#### Task goal:
Reproduce exactly the lines below from the one containing "[MACE-MPA-0 (machine-learned potential)]" through the one containing "[SevenNet-l3i5 (machine-learned potential)] NaAuHPS4", including both, and nothing else.

#### Data for processing:

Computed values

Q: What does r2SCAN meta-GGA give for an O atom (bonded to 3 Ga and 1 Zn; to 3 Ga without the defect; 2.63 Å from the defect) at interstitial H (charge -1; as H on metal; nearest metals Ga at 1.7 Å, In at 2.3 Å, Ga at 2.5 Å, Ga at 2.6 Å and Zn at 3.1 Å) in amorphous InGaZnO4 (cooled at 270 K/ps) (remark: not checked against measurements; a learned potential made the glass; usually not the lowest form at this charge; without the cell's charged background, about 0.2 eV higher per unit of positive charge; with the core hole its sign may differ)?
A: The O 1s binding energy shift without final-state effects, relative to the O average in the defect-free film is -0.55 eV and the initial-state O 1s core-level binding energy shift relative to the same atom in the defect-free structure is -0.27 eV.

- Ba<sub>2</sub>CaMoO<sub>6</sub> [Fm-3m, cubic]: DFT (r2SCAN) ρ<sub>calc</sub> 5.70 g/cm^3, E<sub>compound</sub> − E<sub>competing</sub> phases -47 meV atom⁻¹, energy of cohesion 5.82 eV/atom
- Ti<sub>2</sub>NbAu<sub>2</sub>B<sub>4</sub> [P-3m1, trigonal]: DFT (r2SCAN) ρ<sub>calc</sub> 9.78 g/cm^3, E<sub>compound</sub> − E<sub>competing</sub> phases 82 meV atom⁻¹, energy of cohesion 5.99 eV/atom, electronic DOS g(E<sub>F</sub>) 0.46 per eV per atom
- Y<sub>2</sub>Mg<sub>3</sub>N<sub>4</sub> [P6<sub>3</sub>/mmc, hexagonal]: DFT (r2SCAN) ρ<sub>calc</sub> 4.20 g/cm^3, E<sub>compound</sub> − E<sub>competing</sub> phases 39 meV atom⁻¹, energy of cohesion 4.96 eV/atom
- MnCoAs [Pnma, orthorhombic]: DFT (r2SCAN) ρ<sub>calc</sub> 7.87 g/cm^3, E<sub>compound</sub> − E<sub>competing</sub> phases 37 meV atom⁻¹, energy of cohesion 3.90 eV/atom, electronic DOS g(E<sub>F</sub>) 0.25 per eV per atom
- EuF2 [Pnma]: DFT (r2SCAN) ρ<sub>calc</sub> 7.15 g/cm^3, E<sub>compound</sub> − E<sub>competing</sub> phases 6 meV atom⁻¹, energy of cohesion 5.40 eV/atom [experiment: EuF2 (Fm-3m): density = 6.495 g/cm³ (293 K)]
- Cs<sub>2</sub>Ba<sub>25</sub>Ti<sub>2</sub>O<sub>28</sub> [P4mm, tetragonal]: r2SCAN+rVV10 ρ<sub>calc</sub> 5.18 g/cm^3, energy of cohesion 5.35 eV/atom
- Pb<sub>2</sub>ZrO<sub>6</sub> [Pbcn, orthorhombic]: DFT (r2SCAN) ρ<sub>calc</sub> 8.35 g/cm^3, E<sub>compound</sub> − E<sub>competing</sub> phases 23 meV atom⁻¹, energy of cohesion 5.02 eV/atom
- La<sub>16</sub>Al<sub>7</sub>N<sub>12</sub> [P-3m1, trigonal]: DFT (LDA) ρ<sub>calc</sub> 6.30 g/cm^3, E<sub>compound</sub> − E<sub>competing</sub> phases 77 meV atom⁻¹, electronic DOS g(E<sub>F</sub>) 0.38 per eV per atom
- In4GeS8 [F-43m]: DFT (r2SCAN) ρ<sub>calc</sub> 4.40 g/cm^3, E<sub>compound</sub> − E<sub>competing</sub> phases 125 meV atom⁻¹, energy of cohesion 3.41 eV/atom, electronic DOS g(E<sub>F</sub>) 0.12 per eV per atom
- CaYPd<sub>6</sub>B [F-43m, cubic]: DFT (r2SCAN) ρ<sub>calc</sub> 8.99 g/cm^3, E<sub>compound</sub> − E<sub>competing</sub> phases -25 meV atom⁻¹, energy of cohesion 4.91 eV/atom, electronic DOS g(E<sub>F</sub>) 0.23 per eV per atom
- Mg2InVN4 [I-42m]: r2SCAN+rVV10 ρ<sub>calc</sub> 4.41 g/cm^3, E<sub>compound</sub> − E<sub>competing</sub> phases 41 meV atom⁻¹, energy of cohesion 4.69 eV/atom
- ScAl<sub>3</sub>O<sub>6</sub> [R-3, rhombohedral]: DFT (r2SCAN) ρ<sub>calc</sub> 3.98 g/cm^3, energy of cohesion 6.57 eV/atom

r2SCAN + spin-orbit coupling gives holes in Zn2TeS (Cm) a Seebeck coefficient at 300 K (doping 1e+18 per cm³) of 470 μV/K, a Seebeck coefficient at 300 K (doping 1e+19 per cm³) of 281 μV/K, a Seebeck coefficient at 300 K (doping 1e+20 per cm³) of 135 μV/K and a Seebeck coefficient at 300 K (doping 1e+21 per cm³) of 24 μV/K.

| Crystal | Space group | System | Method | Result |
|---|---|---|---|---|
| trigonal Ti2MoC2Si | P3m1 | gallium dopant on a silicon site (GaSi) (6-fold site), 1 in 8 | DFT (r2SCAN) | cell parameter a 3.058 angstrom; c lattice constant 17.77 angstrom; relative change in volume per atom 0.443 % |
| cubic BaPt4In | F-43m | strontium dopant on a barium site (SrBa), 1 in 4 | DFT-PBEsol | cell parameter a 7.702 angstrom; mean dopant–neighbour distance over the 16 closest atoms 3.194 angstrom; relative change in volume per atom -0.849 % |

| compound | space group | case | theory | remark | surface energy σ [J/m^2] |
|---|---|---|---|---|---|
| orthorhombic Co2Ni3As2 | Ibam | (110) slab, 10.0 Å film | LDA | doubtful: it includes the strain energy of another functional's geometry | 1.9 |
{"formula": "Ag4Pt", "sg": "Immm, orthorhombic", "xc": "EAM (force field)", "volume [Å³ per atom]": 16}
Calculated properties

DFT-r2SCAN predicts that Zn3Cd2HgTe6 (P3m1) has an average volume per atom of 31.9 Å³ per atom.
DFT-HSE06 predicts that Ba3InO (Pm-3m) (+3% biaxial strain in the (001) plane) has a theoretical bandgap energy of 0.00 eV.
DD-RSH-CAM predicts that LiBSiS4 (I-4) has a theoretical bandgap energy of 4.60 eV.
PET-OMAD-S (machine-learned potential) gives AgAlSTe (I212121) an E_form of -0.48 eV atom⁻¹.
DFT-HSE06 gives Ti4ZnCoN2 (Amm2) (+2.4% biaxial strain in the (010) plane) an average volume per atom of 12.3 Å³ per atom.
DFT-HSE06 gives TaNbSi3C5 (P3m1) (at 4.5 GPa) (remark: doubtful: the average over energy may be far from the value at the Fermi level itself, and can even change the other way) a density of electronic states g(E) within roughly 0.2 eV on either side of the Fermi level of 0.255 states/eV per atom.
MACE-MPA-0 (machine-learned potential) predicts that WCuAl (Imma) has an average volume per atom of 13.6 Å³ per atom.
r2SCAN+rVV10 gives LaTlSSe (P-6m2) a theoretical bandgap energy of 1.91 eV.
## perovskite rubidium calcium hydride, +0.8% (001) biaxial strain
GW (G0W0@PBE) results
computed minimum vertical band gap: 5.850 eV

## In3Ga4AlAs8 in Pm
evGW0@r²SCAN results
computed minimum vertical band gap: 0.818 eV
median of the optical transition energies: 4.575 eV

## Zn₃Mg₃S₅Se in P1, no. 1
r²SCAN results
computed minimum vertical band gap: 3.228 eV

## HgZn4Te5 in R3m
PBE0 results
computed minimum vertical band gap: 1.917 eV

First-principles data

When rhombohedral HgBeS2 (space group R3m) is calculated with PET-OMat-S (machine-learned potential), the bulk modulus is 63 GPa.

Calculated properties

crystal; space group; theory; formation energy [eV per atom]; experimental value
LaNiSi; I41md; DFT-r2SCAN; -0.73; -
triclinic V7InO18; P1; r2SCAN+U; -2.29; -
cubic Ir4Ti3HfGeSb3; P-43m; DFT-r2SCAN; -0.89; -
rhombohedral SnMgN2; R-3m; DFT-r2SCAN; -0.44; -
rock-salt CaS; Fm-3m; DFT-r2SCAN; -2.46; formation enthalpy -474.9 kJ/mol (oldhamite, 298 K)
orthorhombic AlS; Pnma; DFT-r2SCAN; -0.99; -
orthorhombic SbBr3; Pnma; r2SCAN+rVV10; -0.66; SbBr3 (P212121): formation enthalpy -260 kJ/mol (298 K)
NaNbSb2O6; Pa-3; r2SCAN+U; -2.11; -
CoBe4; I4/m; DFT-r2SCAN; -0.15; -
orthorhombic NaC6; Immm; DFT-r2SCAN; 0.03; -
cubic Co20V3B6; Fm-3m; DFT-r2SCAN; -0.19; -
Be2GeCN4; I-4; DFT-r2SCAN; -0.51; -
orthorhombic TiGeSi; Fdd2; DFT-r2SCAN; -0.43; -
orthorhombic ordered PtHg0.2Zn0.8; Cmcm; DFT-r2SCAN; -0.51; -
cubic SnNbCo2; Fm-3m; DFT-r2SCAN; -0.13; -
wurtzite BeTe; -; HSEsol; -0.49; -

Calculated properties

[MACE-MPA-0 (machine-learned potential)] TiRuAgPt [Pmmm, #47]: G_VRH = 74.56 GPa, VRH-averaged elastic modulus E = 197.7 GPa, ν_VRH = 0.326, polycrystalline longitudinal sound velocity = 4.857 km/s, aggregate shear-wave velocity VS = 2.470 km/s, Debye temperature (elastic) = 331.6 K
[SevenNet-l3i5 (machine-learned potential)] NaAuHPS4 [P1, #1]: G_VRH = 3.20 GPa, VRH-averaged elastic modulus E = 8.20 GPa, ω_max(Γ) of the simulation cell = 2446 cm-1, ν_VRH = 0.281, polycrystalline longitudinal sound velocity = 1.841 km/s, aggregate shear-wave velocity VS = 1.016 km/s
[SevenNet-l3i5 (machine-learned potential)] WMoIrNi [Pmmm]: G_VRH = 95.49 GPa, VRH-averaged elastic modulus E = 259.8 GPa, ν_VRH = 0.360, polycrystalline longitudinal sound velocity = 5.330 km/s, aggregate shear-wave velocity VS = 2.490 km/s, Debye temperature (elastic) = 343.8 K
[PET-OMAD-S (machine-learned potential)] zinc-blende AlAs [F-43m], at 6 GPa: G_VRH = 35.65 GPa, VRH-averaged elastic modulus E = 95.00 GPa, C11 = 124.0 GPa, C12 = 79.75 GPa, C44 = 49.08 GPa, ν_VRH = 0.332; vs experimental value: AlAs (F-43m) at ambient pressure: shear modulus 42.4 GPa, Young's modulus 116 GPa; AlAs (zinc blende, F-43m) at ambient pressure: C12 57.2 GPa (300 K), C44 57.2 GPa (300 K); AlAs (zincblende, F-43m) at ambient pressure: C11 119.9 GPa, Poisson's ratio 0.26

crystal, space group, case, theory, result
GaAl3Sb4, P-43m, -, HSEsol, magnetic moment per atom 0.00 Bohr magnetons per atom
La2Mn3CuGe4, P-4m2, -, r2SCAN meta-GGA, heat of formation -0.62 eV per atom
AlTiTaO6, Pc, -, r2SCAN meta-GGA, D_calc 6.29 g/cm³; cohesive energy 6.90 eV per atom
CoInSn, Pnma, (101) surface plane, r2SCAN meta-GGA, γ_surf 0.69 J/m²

#### Written solution:
[MACE-MPA-0 (machine-learned potential)] TiRuAgPt [Pmmm, #47]: G_VRH = 74.56 GPa, VRH-averaged elastic modulus E = 197.7 GPa, ν_VRH = 0.326, polycrystalline longitudinal sound velocity = 4.857 km/s, aggregate shear-wave velocity VS = 2.470 km/s, Debye temperature (elastic) = 331.6 K
[SevenNet-l3i5 (machine-learned potential)] NaAuHPS4 [P1, #1]: G_VRH = 3.20 GPa, VRH-averaged elastic modulus E = 8.20 GPa, ω_max(Γ) of the simulation cell = 2446 cm-1, ν_VRH = 0.281, polycrystalline longitudinal sound velocity = 1.841 km/s, aggregate shear-wave velocity VS = 1.016 km/s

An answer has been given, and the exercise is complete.